__Problem details__: If a line of the data below holds the word "surface", list it.

(Collected data entries)

::::::

crystal & symmetry & functional & ΔH_mix relative to Si₃Ge (P4̄m2) and GeC₃ (P4̄m2) [meV per atom] \\
\hline
C1 Ge1 Si2 & #24 & SCAN & -67.62 \\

Computed values

DFT (r2SCAN) gives a neutral vacancy on the Tl sublattice in TlLiNa2Cl6 (R3, no. 146) (40-atom supercell) a mean outward displacement of first-shell atoms from the defect site of -0.192 angstrom and a largest atomic shift in the host crystal of 0.618 angstrom.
r2SCAN+rVV10 run on ordered Ga1.75Al0.25O3 (R-3), (10-11)-oriented surface finished: surface formation energy = 1.8 J m-2
DFT-r2SCAN run on AlCdAsS (Pmn21) finished: K_0 = 67 GPa
r2SCANh run on CdAg2SiTeSe3 (Cm) finished: net spin moment = 0.0 μ_B/atom
DFT-r2SCAN run on TaSc4C4Br (P63/mmc) finished: net spin moment = 0.0 μ_B/atom
DFT-r2SCAN run on ordered NiGe0.25Si0.75 (P21/m), V_Ni (q = 0) defect finished: total magnetic moment difference (cell with one vacancy minus perfect cell) = 0.00 Bohr magnetons
r2SCAN+rVV10 run on ordered Ba0.2Sr0.8O (R-3m) finished: K_0 = 92 GPa
DFT-r2SCAN run on NiYSi (I41md) finished: formation energy per atom = -0.8 eV/atom
DFT-r2SCAN run on V5Mn2Ru (P4/mmm), (103) surface finished: surface formation energy = 2.9 J m-2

Li₆SeO₆ (R3̄) was studied in r²SCAN, where its Vzz(O) equals 15.0 ×10²¹ V/m², its ηQ(O) equals 0.07, its absolute value of the nuclear quadrupole coupling constant of oxygen equals 9.30 MHz and its highest pure quadrupole resonance frequency of oxygen equals 2.79 MHz.
LaAu₃In₄ (P4/mmm) was studied in r²SCAN, where its Vzz(La) equals 10.8 ×10²¹ V/m², its ηQ(La) equals 0.00, its absolute value of the nuclear quadrupole coupling constant of lanthanum equals 53.9 MHz, its highest pure quadrupole resonance frequency of lanthanum equals 11.6 MHz, its Vzz(In) equals -2.40 ×10²¹ V/m² and its ηQ(In) equals 0.30.
Within r²SCAN, Mg₂Ni₂₁P₆ (Fm3̄m) is found to have a Vzz(Mg) of 0.00 ×10²¹ V/m², a Vzz(P) of 1.89 ×10²¹ V/m² and a ηQ(P) of 0.00.
Within r2SCAN+U+rVV10, AgCo2Br6 (C2/c) is found to have a Vzz(Ag) of -5.09 ×10²¹ V/m², a ηQ(Ag) of 0.03, a Vzz(Co) of -1.50 ×10²¹ V/m², a ηQ(Co) of 0.85, an absolute value of the nuclear quadrupole coupling constant of cobalt of 15.2 MHz and a highest pure quadrupole resonance frequency of cobalt of 3.01 MHz.
K3PtHS2O6Cl2 (Cmc21) was studied in r²SCAN, where its Vzz(H) equals 0.56 ×10²¹ V/m², its ηQ(H) equals 0.92, its absolute value of the nuclear quadrupole coupling constant of hydrogen equals 0.039 MHz, its highest pure quadrupole resonance frequency of hydrogen equals 0.038 MHz, its Vzz(S) equals -7.57 ×10²¹ V/m² and its ηQ(S) equals 0.49.
Within r²SCAN, LaMgCu5 (Pnma) is found to have a Vzz(La) of 4.17 ×10²¹ V/m², a ηQ(La) of 0.14, an absolute value of the nuclear quadrupole coupling constant of lanthanum of 20.8 MHz, a highest pure quadrupole resonance frequency of lanthanum of 4.44 MHz, a Vzz(Mg) of -0.28 ×10²¹ V/m² and a ηQ(Mg) of 0.79.
Within r2SCAN+rVV10, Cs2PbCe2Se6 (C2/m) is found to have a Vzz(Cs) of -9.75 ×10²¹ V/m², a ηQ(Cs) of 0.33, an absolute value of the nuclear quadrupole coupling constant of cesium of 0.809 MHz, a highest pure quadrupole resonance frequency of cesium of 0.171 MHz, a Vzz(Pb) of -2.54 ×10²¹ V/m² and a ηQ(Pb) of 0.38.
Ba₂SrSbO₆ (R3̄) was studied in r²SCAN, where its Vzz(O) equals 4.01 ×10²¹ V/m², its ηQ(O) equals 0.41, its absolute value of the nuclear quadrupole coupling constant of oxygen equals 2.48 MHz and its highest pure quadrupole resonance frequency of oxygen equals 0.721 MHz.
YNi4CuSn2 (R-3m) was studied in r²SCAN, where its Vzz(Sn) equals 9.82 ×10²¹ V/m² and its ηQ(Sn) equals 0.00.
Within r2SCAN+rVV10, Ta₂PtS₅ (Cmcm) is found to have a Vzz(Ta) of 4.63 ×10²¹ V/m², a ηQ(Ta) of 0.65, an absolute value of the nuclear quadrupole coupling constant of tantalum of 355 MHz and a highest pure quadrupole resonance frequency of tantalum of 72.7 MHz.
Within r²SCAN, CaCu₃Ga₂ (P6/mmm) is found to have a Vzz(Ca) of 0.41 ×10²¹ V/m², a ηQ(Ca) of 0.00, an absolute value of the nuclear quadrupole coupling constant of calcium of 0.403 MHz, a highest pure quadrupole resonance frequency of calcium of 0.086 MHz, a Vzz(Cu) of 0.94 ×10²¹ V/m² and a ηQ(Cu) of 0.94.
Cr₅Rh₆Ge (Immm) was studied in r²SCAN, where its Vzz(Ge) equals 2.46 ×10²¹ V/m², its ηQ(Ge) equals 0.08, its absolute value of the nuclear quadrupole coupling constant of germanium equals 11.7 MHz and its highest pure quadrupole resonance frequency of germanium equals 1.94 MHz.
Within r²SCAN, KNaPdH₄ (I4̄m2) is found to have a Vzz(K) of -1.36 ×10²¹ V/m², a ηQ(K) of 0.00, an absolute value of the nuclear quadrupole coupling constant of potassium of 1.98 MHz, a highest pure quadrupole resonance frequency of potassium of 0.990 MHz, a Vzz(Na) of -0.26 ×10²¹ V/m² and a ηQ(Na) of 0.00.
Within r²SCAN, Nb₂V₄Mo₃ (C2/m) is found to have a Vzz(Nb) of 0.87 ×10²¹ V/m², a ηQ(Nb) of 0.48, an absolute value of the nuclear quadrupole coupling constant of niobium of 6.74 MHz and a highest pure quadrupole resonance frequency of niobium of 1.10 MHz.
Within r2SCAN+U, LiFeGe₂O₆ (C2/c) is found to have a Vzz(Li) of -0.124 ×10²¹ V/m², a ηQ(Li) of 0.29, an absolute value of the nuclear quadrupole coupling constant of lithium of 0.120 MHz, a highest pure quadrupole resonance frequency of lithium of 0.061 MHz, a Vzz(Fe) of 0.91 ×10²¹ V/m² and a ηQ(Fe) of 0.17.
Within r2SCAN+U+rVV10, V2WBr12 (C2/m) is found to have a Vzz(V) of -8.25 ×10²¹ V/m², a ηQ(V) of 0.02, an absolute value of the nuclear quadrupole coupling constant of vanadium of 10.4 MHz, a highest pure quadrupole resonance frequency of vanadium of 2.22 MHz, a Vzz(W) of 0.52 ×10²¹ V/m² and a ηQ(W) of 0.11.
Within r²SCAN, CaFe₂Ge₂ (C2/m) is found to have a Vzz(Ca) of -0.96 ×10²¹ V/m², a ηQ(Ca) of 0.19, an absolute value of the nuclear quadrupole coupling constant of calcium of 0.946 MHz, a highest pure quadrupole resonance frequency of calcium of 0.202 MHz, a Vzz(Fe) of -1.01 ×10²¹ V/m² and a ηQ(Fe) of 0.32.
Within r²SCAN, La₃Mg (C2/m) is found to have a Vzz(Mg) of -0.64 ×10²¹ V/m², a ηQ(Mg) of 0.95, an absolute value of the nuclear quadrupole coupling constant of magnesium of 3.08 MHz and a highest pure quadrupole resonance frequency of magnesium of 0.822 MHz.
Zn₂Sn₂Sb₃As (C2) was studied in r2SCAN+rVV10, where its Vzz(As) equals -15.4 ×10²¹ V/m², its ηQ(As) equals 0.64, its absolute value of the nuclear quadrupole coupling constant of arsenic equals 116 MHz and its highest pure quadrupole resonance frequency of arsenic equals 61.9 MHz.
ordered SrTe₀.₅S₀.₅ (R3̄m) was studied in r2SCAN+rVV10, where its Vzz(Sr) equals 0.33 ×10²¹ V/m², its ηQ(Sr) equals 0.00, its absolute value of the nuclear quadrupole coupling constant of strontium equals 2.46 MHz, its highest pure quadrupole resonance frequency of strontium equals 0.411 MHz, its Vzz(Te) equals 6.14 ×10²¹ V/m² and its ηQ(Te) equals 0.00.
Within r²SCAN, LiPdPt6 (Fm-3m) is found to have a Vzz(Li) of 0.00 ×10²¹ V/m² and a Vzz(Pd) of 0.00 ×10²¹ V/m².
Within r2SCAN+rVV10, ordered RaBr₀.₅Cl₁.₅ (P4̄m2) is found to have a Vzz(Ra) of -1.53 ×10²¹ V/m², a ηQ(Ra) of 0.94, a Vzz(Br) of 0.72 ×10²¹ V/m², a ηQ(Br) of 0.00, an absolute value of the nuclear quadrupole coupling constant of bromine of 5.39 MHz and a highest pure quadrupole resonance frequency of bromine of 2.70 MHz.
ordered CaGa₀.₅Al₀.₅ (P4/mmm) was studied in r²SCAN, where its Vzz(Ca) equals 0.04 ×10²¹ V/m², its Vzz(Ga) equals 0.15 ×10²¹ V/m², its ηQ(Ga) equals 0.00, its absolute value of the nuclear quadrupole coupling constant of gallium equals 0.630 MHz, its highest pure quadrupole resonance frequency of gallium equals 0.315 MHz and its Vzz(Al) equals -0.04 ×10²¹ V/m².
Within r²SCAN, NbMoZn4 (F-43m) is found to have a Vzz(Nb) of 0.00 ×10²¹ V/m², a Vzz(Mo) of 0.00 ×10²¹ V/m², a Vzz(Zn) of 2.83 ×10²¹ V/m², a ηQ(Zn) of 0.00, an absolute value of the nuclear quadrupole coupling constant of zinc of 8.36 MHz and a highest pure quadrupole resonance frequency of zinc of 2.51 MHz.
SnN₂Se₂ (C2/m) was studied in r2SCAN+rVV10, where its Vzz(Sn) equals -0.26 ×10²¹ V/m², its ηQ(Sn) equals 0.11, its Vzz(N) equals -11.4 ×10²¹ V/m², its ηQ(N) equals 0.01, its absolute value of the nuclear quadrupole coupling constant of nitrogen equals 5.65 MHz and its highest pure quadrupole resonance frequency of nitrogen equals 4.25 MHz.
Within r²SCAN, Hf₅CrSb₂ (I4/mcm) is found to have a Vzz(Cr) of -1.10 ×10²¹ V/m², a ηQ(Cr) of 0.00, an absolute value of the nuclear quadrupole coupling constant of chromium of 3.98 MHz, a highest pure quadrupole resonance frequency of chromium of 1.99 MHz, a Vzz(Sb) of 14.3 ×10²¹ V/m² and a ηQ(Sb) of 0.79.
Within r²SCAN, TaPd5As (P4/mmm) is found to have a Vzz(Ta) of 6.39 ×10²¹ V/m², a ηQ(Ta) of 0.00, an absolute value of the nuclear quadrupole coupling constant of tantalum of 490 MHz, a highest pure quadrupole resonance frequency of tantalum of 105 MHz, a Vzz(As) of 9.09 ×10²¹ V/m² and a ηQ(As) of 0.00.
Within r²SCAN, Tl2Ba2AgO6 (C2/m) is found to have a Vzz(Tl) of -75.0 ×10²¹ V/m², a ηQ(Tl) of 0.14, a Vzz(Ag) of 8.21 ×10²¹ V/m², a ηQ(Ag) of 0.10, a Vzz(Ba) of -2.59 ×10²¹ V/m² and a ηQ(Ba) of 0.59.
Within r2SCAN+rVV10, Pt(HF2)F4 (C2/m) is found to have a Vzz(H) of 0.90 ×10²¹ V/m², a ηQ(H) of 0.44, an absolute value of the nuclear quadrupole coupling constant of hydrogen of 0.062 MHz and a highest pure quadrupole resonance frequency of hydrogen of 0.053 MHz.
Zr3SnB (Cmcm) was studied in r²SCAN, where its Vzz(Sn) equals 16.2 ×10²¹ V/m², its ηQ(Sn) equals 0.62, its Vzz(B) equals 0.25 ×10²¹ V/m², its ηQ(B) equals 0.11, its absolute value of the nuclear quadrupole coupling constant of boron equals 0.249 MHz and its highest pure quadrupole resonance frequency of boron equals 0.125 MHz.
AgMg₂AlSe₄ (I4̄2m) was studied in r2SCAN+rVV10, where its Vzz(Ag) equals 4.24 ×10²¹ V/m², its ηQ(Ag) equals 0.00, its Vzz(Mg) equals 0.183 ×10²¹ V/m², its ηQ(Mg) equals 0.00, its absolute value of the nuclear quadrupole coupling constant of magnesium equals 0.878 MHz and its highest pure quadrupole resonance frequency of magnesium equals 0.263 MHz.
Within r2SCAN+U+rVV10, K₃Mn₂Cl₇ (I4/mmm) is found to have a Vzz(Mn) of -1.02 ×10²¹ V/m², a ηQ(Mn) of 0.00, an absolute value of the nuclear quadrupole coupling constant of manganese of 8.16 MHz and a highest pure quadrupole resonance frequency of manganese of 2.45 MHz.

::::::

__Response below__:
r2SCAN+rVV10 run on ordered Ga1.75Al0.25O3 (R-3), (10-11)-oriented surface finished: surface formation energy = 1.8 J m-2
DFT-r2SCAN run on V5Mn2Ru (P4/mmm), (103) surface finished: surface formation energy = 2.9 J m-2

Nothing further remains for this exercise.